• _TASK PROMPT_: Write down each entry again, exactly as it reads.

____ INPUT MATERIAL

S3Te2 (R-3m, #166)
functional: ML-r2SCAN meta-GGA
room-temperature resistivity: 73 micro-ohm cm

NNbV (P4/nmm, #129)
functional: ML-r2SCAN meta-GGA
room-temperature resistivity: 18 micro-ohm cm

Ge4NZr5 (R-3m, #166)
functional: ML-r2SCAN meta-GGA
room-temperature resistivity: 65 micro-ohm cm

Ge5Nb2Pt9 (P6_3/mmc, #194)
functional: ML-PBEsol + spin-orbit coupling
room-temperature resistivity: 92 micro-ohm cm

Rh5O7 (C2/m)
functional: ML-r2SCAN meta-GGA
room-temperature resistivity: 47 micro-ohm cm

C3Ta2Zr2 (C2/m, #12)
functional: ML-r2SCAN meta-GGA
room-temperature resistivity: 20 micro-ohm cm

Al5Au3CuK6O3 (Cmcm, #63)
functional: ML-r2SCAN meta-GGA
room-temperature resistivity: 37 micro-ohm cm

TaTe5 (Cmcm)
functional: ML-r2SCAN meta-GGA
room-temperature resistivity: 76 micro-ohm cm

KNi12Sc11Y3 (Imma, #74)
functional: ML-DFT (PBEsol)
room-temperature resistivity: 37 micro-ohm cm

La6AuZn2 (Fmmm)
functional: ML-r2SCAN meta-GGA
room-temperature resistivity: 106 micro-ohm cm

NiScY (P2_1/m, #11)
functional: ML-r2SCAN meta-GGA
room-temperature resistivity: 124 micro-ohm cm

B5FeHf3 (P-62m, #189)
functional: ML-r2SCAN meta-GGA
room-temperature resistivity: 28 micro-ohm cm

________

• _ANSWER BOX_:
S3Te2 (R-3m, #166)
functional: ML-r2SCAN meta-GGA
room-temperature resistivity: 73 micro-ohm cm

NNbV (P4/nmm, #129)
functional: ML-r2SCAN meta-GGA
room-temperature resistivity: 18 micro-ohm cm

Ge4NZr5 (R-3m, #166)
functional: ML-r2SCAN meta-GGA
room-temperature resistivity: 65 micro-ohm cm

Ge5Nb2Pt9 (P6_3/mmc, #194)
functional: ML-PBEsol + spin-orbit coupling
room-temperature resistivity: 92 micro-ohm cm

Rh5O7 (C2/m)
functional: ML-r2SCAN meta-GGA
room-temperature resistivity: 47 micro-ohm cm

C3Ta2Zr2 (C2/m, #12)
functional: ML-r2SCAN meta-GGA
room-temperature resistivity: 20 micro-ohm cm

Al5Au3CuK6O3 (Cmcm, #63)
functional: ML-r2SCAN meta-GGA
room-temperature resistivity: 37 micro-ohm cm

TaTe5 (Cmcm)
functional: ML-r2SCAN meta-GGA
room-temperature resistivity: 76 micro-ohm cm

KNi12Sc11Y3 (Imma, #74)
functional: ML-DFT (PBEsol)
room-temperature resistivity: 37 micro-ohm cm

La6AuZn2 (Fmmm)
functional: ML-r2SCAN meta-GGA
room-temperature resistivity: 106 micro-ohm cm

NiScY (P2_1/m, #11)
functional: ML-r2SCAN meta-GGA
room-temperature resistivity: 124 micro-ohm cm

B5FeHf3 (P-62m, #189)
functional: ML-r2SCAN meta-GGA
room-temperature resistivity: 28 micro-ohm cm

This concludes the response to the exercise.